ASSIGNMENT:
From the data below, copy each line that includes the word "monoclinic".

(Dataset entries)
──────────────────────────────

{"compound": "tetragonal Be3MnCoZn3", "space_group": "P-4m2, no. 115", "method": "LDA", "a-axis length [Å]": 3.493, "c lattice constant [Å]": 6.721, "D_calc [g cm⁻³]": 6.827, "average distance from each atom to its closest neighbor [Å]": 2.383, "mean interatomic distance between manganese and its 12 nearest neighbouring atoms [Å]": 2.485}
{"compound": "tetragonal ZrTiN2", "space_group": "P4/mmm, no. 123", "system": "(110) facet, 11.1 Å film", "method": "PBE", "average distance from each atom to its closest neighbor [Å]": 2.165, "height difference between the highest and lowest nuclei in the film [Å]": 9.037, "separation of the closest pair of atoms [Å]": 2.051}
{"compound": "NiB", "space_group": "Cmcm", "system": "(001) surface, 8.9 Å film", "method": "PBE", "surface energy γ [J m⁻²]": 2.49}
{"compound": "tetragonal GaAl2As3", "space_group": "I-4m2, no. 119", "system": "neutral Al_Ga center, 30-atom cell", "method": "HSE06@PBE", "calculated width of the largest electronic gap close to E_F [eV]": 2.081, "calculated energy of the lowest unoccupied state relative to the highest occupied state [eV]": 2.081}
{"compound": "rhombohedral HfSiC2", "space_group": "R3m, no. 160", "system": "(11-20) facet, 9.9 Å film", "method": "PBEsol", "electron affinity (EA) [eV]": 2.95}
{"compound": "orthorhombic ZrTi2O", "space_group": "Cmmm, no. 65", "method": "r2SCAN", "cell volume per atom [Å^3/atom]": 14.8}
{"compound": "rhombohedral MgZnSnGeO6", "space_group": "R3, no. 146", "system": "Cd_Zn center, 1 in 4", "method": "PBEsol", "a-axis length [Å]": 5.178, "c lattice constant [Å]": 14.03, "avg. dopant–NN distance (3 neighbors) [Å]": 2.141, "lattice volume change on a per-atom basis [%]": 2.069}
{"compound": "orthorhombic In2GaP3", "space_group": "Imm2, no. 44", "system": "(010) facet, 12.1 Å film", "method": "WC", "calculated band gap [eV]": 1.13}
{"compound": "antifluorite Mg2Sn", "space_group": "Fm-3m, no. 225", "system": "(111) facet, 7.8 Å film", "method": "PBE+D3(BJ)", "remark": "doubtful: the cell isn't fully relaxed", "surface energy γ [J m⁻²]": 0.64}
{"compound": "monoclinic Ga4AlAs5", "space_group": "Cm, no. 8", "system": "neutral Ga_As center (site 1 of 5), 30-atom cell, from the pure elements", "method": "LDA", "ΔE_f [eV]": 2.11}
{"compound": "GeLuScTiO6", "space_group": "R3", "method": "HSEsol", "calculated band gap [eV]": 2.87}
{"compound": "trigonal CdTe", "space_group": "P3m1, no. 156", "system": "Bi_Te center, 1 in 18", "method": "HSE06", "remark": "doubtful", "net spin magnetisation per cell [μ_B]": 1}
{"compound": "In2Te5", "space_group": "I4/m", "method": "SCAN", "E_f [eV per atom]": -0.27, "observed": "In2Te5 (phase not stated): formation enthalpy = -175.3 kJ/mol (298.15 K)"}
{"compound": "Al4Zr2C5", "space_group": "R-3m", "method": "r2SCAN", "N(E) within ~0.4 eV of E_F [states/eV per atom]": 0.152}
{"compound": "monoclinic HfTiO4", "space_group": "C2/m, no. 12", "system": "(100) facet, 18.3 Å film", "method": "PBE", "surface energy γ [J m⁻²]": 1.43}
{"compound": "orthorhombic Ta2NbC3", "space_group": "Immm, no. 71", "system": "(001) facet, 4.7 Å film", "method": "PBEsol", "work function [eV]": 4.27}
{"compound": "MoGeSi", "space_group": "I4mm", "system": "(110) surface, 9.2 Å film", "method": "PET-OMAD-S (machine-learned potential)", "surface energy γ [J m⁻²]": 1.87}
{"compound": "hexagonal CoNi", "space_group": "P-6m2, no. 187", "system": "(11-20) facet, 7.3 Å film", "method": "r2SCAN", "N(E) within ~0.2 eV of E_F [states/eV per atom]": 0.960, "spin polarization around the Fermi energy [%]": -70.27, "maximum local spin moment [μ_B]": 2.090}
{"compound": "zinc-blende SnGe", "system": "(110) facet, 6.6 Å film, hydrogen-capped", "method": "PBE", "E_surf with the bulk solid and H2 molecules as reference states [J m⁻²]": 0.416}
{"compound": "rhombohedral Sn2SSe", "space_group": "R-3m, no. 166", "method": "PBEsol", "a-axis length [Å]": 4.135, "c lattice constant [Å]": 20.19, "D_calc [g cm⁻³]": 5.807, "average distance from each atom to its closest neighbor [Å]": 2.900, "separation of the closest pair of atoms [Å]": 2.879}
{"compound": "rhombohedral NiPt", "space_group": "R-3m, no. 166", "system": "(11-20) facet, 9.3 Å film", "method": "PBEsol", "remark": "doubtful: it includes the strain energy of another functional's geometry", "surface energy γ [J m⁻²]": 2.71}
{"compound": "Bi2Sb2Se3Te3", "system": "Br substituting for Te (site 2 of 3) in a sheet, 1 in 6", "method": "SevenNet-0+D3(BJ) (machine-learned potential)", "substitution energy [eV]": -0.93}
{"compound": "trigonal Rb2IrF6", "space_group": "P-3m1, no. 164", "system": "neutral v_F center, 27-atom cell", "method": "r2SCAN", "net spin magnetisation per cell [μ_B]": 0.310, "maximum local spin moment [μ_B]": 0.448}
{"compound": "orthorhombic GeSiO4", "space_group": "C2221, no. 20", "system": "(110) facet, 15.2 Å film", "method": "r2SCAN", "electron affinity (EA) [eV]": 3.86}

──────────────────────────────

EXERCISE RESPONSE:
{"compound": "monoclinic Ga4AlAs5", "space_group": "Cm, no. 8", "system": "neutral Ga_As center (site 1 of 5), 30-atom cell, from the pure elements", "method": "LDA", "ΔE_f [eV]": 2.11}
{"compound": "monoclinic HfTiO4", "space_group": "C2/m, no. 12", "system": "(100) facet, 18.3 Å film", "method": "PBE", "surface energy γ [J m⁻²]": 1.43}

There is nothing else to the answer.